**ABOUT THIS TASK:** Where does the word "elastic" occur in the material? Copy each line that has it.

· · ·

DFT results

## ordered Ca2Cu2Te0.5S0.5Se2 [P-1, #2]
MS2 results
remark: doubtful: it includes the strain energy of another functional's geometry
formation energy: -1.09 eV/atom

## RuAgCsCl6 [P312, #149]
PBEsol results
formation energy: -0.88 eV/atom

## BiTiBaNaO6 [F-43m, #216], -0.5% biaxial strain parallel to (001)
HSE06 results
volume: 13.0 Å³/atom

## BaSrHgPb [F-43m]
PBEsol results
formation energy: -0.63 eV/atom

## Pt2NbSe4STe [Cm, #8]
r2SCAN results
volume: 23.0 Å³/atom

## Fe5Mn2Ti [I4/mmm, #139]
PBEsol results
remark: doubtful: it relaxed to a cell whose proportions differ from the given one's by over 8%; without LO-TO splitting
highest zone-center phonon: 324 cm-1

## CaGe4O9 [C2]
rigid-ion Morse (force field) results
volume: 12.8 Å³/atom

## Al2Sr3O6 [I4/mmm, #139]
rigid-ion Morse (force field) results
elastic constant C44: 51.04 GPa
Poisson's ratio (Hill average): 0.364
longitudinal speed of sound in a polycrystal: 5.926 km/s
transverse speed of sound in a polycrystal: 2.739 km/s
elastic Debye temperature: 390.1 K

· · ·

**WRITTEN RESPONSE:**
elastic constant C44: 51.04 GPa
elastic Debye temperature: 390.1 K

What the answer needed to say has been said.